> Assignment
Repeat exactly, and only, the lines of the entries below from the one with "rhombohedral FeLa2LiO6 (space" through the one with "RuTe2(111) with a", both ends included.

+++ Data to process

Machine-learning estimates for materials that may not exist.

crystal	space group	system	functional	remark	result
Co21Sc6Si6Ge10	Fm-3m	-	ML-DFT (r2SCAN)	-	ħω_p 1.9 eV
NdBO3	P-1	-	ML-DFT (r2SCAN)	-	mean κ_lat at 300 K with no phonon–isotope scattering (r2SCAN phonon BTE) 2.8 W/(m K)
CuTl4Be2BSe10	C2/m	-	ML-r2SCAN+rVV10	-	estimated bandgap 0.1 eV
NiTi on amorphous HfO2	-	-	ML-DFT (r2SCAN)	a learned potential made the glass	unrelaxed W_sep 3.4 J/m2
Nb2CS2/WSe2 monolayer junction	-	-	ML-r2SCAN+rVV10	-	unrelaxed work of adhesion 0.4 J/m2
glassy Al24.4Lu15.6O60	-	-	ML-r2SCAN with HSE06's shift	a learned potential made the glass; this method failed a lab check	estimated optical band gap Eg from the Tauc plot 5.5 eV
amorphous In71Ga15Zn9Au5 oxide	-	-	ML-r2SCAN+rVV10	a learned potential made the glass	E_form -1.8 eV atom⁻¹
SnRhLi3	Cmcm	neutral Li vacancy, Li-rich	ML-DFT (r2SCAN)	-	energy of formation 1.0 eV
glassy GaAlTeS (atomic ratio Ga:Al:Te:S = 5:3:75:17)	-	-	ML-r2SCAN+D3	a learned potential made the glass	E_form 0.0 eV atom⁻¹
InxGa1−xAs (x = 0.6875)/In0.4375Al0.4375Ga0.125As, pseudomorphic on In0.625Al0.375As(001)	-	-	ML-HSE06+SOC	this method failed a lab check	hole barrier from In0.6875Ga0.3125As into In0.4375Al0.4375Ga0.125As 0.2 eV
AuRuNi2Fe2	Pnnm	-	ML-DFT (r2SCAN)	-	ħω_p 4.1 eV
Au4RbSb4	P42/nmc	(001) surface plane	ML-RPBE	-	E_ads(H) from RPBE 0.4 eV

++++++
+++ Data to process

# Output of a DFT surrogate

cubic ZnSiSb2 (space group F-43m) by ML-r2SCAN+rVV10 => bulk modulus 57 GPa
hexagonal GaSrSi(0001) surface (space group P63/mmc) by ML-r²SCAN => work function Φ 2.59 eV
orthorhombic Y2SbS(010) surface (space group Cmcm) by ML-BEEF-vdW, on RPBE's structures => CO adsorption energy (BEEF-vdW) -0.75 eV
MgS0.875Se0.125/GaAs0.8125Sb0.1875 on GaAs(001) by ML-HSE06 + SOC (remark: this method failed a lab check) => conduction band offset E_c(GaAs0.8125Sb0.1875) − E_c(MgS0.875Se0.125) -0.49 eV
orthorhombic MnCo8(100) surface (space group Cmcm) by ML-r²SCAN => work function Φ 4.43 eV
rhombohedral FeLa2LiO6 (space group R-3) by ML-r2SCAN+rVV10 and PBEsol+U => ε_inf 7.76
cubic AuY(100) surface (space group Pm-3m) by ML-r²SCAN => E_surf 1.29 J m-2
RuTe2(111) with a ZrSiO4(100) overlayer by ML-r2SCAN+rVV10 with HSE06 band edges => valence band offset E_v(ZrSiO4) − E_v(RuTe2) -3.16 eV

++++++

> Solution to this exercise
rhombohedral FeLa2LiO6 (space group R-3) by ML-r2SCAN+rVV10 and PBEsol+U => ε_inf 7.76
cubic AuY(100) surface (space group Pm-3m) by ML-r²SCAN => E_surf 1.29 J m-2
RuTe2(111) with a ZrSiO4(100) overlayer by ML-r2SCAN+rVV10 with HSE06 band edges => valence band offset E_v(ZrSiO4) − E_v(RuTe2) -3.16 eV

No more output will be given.